* What the task requires *
Tally the lines in the records below that contain "shear" and return only the result.

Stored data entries
Compound & Symmetry & Case & Method & Remark & Result & experiment \\
\hline
BeB2C2 & Pmmn, #59 & - & the study of doping limits (r²SCAN, against HSE06's band edges) & - & n-type doping limit (E_CBM − E_F) -1.49 eV; p-type doping limit above the VBM 0.43 eV & - \\
SnCa2O4 & Pbam, #55 & - & QSGW & - & theoretical bandgap energy 6.45 eV & band gap = 5.05 eV \\
Be16Si16BiAs31 & C2, #5 & - & r²SCAN & - & minimum directional electron effective mass 0.35 m_0; m*_e along the heaviest axis 0.57 m_0; vertical energy gap from the conduction band edge to the next band up 0.07 eV; minimum interband spacing to the next-higher band over near-edge electron states 0.04 eV; splitting between the spin-up and spin-down conduction band minima 0.00 eV; m_h* along the lightest direction 0.25 m_0 & - \\
ordered PbSe0.25S0.75 & R-3m, #166 & - & r²SCAN & - & enthalpy of formation -0.66 eV/atom & - \\
Bi2MgCa2 & Cmc21, #36 & - & r²SCAN+rVV10 & - & bulk elastic modulus 33 GPa & - \\
Te2SeO7 & Pmn21 & - & r²SCAN+rVV10 & - & shear modulus 20 GPa; Young's modulus (Y) 51 GPa & - \\
Rb2MgWO10P2 & P1, #1 & - & HSE06 & - & theoretical bandgap energy 4.70 eV & - \\
hexagonal NbSi2 & - & - & r²SCAN & - & room-temperature resistivity 30.9 μΩ·cm & resistivity = 50 μΩ cm \\
Ba3N & P63/mcm, #193 & - & r²SCAN+rVV10 & - & mass density 3.95 g/cc; energy above the lowest-energy combination of other phases -5 meV atom⁻¹; cohesive energy E_c 3.35 eV/atom; density of states at the Fermi level 0.68 per eV per atom & - \\
Nb5Si3B(10-10) & P63/mcm, #193 & - & PBEsol & - & surface energy γ 2.48 J/m^2 & - \\
wurtz-stannite MgCu2SiS4 & - & - & r²SCAN & - & lowest antisite pair formation energy 0.35 eV & - \\
YGe64 & P-43m, #215 & Al_i defect & r²SCAN & - & change in total cell magnetisation on addition of one aluminum atom 0.00 μ_B & - \\
Pd7Ba2(10-11) & R-3m, #166 & - & r²SCAN & - & surface energy γ 1.08 J/m^2 & - \\
Zn2Ta & P63/mmc, #194 & - & r²SCAN & - & magnetic moment 0.00 μ_B/atom & - \\
Co10FeB3 & Fm-3m, #225 & Ag in dilute solid solution & r²SCAN & - & silver heat of solution 1.25 eV; ΔH_sol(Ag) at saturation 1.25 eV; volume change per Ag solute atom 6.0 Å^3 & - \\
LiGe3SbTe5 & R3m, #160 & - & HSE06 & - & magnetic moment 0.00 μ_B/atom & - \\
Hf2CuAs & P21/m & (012) surface & r²SCAN+rVV10 & - & surface energy γ 1.87 J/m^2 & - \\
MoWTi10C6 & Cm, #8 & nonmagnetic calculation & r²SCAN & - & theoretical bandgap energy 0.00 eV & - \\
Al2Fe8Si & R-3m, #166 & - & r²SCAN & - & magnetic moment 1.70 μ_B/atom & - \\
chalcopyrite GaAgSe2 & - & - & r²SCAN & - & mass density 5.60 g/cc; energy above the lowest-energy combination of other phases -39 meV atom⁻¹; cohesive energy E_c 3.23 eV/atom & density = 5.7 g/cm³ (chalcopyrite, 298 K), cohesive energy = 3.651 eV per atom (mass spectrometry) \\
pyrochlore Ir2In2O7 & - & double counting: following, kelvin: 600 & r²SCAN+DMFT at 600 K & - & DMFT magnetic-ion character of the band-edge states (lesser of the two edge values, 0 if there is no gap or a broad band defines it) 0.00 % & - \\
ScAlN2 & Pmc21 & - & derived from a search for surface states (r²SCAN) & may differ on a face or cut of like energy & surface-to-bulk band gap ratio (semilocal DFT) 71 % & - \\
AlSc3B & Pm-3m, #221 & - & r²SCAN & - & volume 20.0 Å³ per atom & - \\
CuNi2Y2 & Immm, #71 & - & r²SCAN & - & bulk elastic modulus 99 GPa & - \\
A15 V3As(210) & Pm-3n, #223 & - & PBEsol & - & work function Φ 4.32 eV & - \\
CaIrO3 & Pnma & (100) surface, slab: large & r²SCAN & - & r²SCAN ΔE_ads(H) -1.28 eV; energy of adsorption of CH3 (r²SCAN meta-GGA) -0.04 eV; r2SCAN adsorption energy of H relative to that of CH3 -1.24 eV & - \\
InAuGd(10-11) & P-62m, #189 & - & r²SCAN & - & surface energy γ 1.14 J/m^2 & - \\
Sr2Rh2Ga & C2/c & (100) surface & r²SCAN+rVV10 & - & surface energy γ 1.05 J/m^2 & - \\
RhNi2Mo & Pmm2, #25 & C_i defect & r²SCAN & - & interstitial carbon binding energy -0.99 eV; relaxation volume of one C interstitial 8.1 Å^3; change in total cell magnetisation on addition of one carbon atom 0.00 μ_B & - \\
Sc5Ge2Se2 & Cmce, #64 & - & r²SCAN+rVV10 & - & shear modulus 49 GPa; Young's modulus (Y) 123 GPa & - \\
KMgIn3 & I-4m2 & - & r²SCAN & - & enthalpy of formation -0.22 eV/atom & - \\
Li6Si2O7 & P-421m, #113 & - & r²SCAN & - & mass density 2.43 g/cc; energy above the lowest-energy combination of other phases 16 meV atom⁻¹; cohesive energy E_c 5.17 eV/atom & - \\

* Output below *
2